__Work item__. Which lines of the records below contain the word "state"? Report each of them in full.

+++ Stored data +++

Simulation summary

When Ta3Hf2N5 (Amm2) is calculated with MACE-MPA-0 (machine-learned potential), the volume is 11 A^3/atom.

crystal, system, functional, remark, "O 1s binding energy shift without final-state effects, relative to the O average in the defect-free film [eV]", initial-state ΔBE(O 1s) vs. the same atom without the defect [eV]
amorphous InGaZnO4 quenched at 270 K/ps, "O atom (bonded to 1 Ga and 2 Zn; to 1 In, 1 Ga and 2 Zn without the defect; 2.46 Å from the defect) at an O vacancy (charge +2; the missing O was bonded to 1 Ga and 2 Zn; nearest metals Zn at 2.2 Å, Zn at 2.4 Å, Ga at 2.5 Å, Ga at 2.7 Å and Ga at 2.7 Å)", r2SCAN, "not checked against measurements; a learned potential made the glass; includes a lasting rearrangement of the glass; without the cell's charged background, about 0.2 eV higher per unit of positive charge; with the core hole its sign may differ", 0.65, 0.18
Computed values

C at a subsurface interstitial site of Al-terminated RuAl(100), 1.4 C atoms/nm², most stable site up to 2.15 Å deep
functional: rev-vdW-DF2
maximum displacement of the host atoms: 0.96 angstrom
strain energy in the host matrix: 2.03 eV

transition state for inward diffusion of H at IrAl(110) with mixed Al/Ir termination, the most weakly bound atom of an adsorbed layer of 9.8 H atoms/nm² (5 per cell), with the others left on the surface, between its most stable site up to 2.15 Å deep and that 2.15 to 4.3 Å deep
functional: rev-vdW-DF2
max. host atom displacement (combined effect of all H in the cell): 0.18 angstrom
energy needed to deform the host lattice to accommodate all H atoms in the cell: 0.48 eV

subsurface interstitial S under the Ni/Si-terminated NiSi(111) surface, axes b < a < c, 1.3 S atoms/nm², most stable site 2.15 to 4.3 Å deep
functional: rev-vdW-DF2
remark: a host atom moved far off its site; metastable, as a structure with a displaced host atom lies over 1 eV lower
maximum displacement of the host atoms: 1.37 angstrom
strain energy in the host matrix: 3.71 eV

the transition state for diffusion of F into the W(110) surface, 1.8 F atoms/nm², between its most stable site up to 2.15 Å deep and that 2.15 to 4.3 Å deep
functional: rev-vdW-DF2
maximum displacement of the host atoms: 0.36 angstrom
strain energy in the host matrix: 2.95 eV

+++

__Finished exercise__.
crystal, system, functional, remark, "O 1s binding energy shift without final-state effects, relative to the O average in the defect-free film [eV]", initial-state ΔBE(O 1s) vs. the same atom without the defect [eV]
transition state for inward diffusion of H at IrAl(110) with mixed Al/Ir termination, the most weakly bound atom of an adsorbed layer of 9.8 H atoms/nm² (5 per cell), with the others left on the surface, between its most stable site up to 2.15 Å deep and that 2.15 to 4.3 Å deep
the transition state for diffusion of F into the W(110) surface, 1.8 F atoms/nm², between its most stable site up to 2.15 Å deep and that 2.15 to 4.3 Å deep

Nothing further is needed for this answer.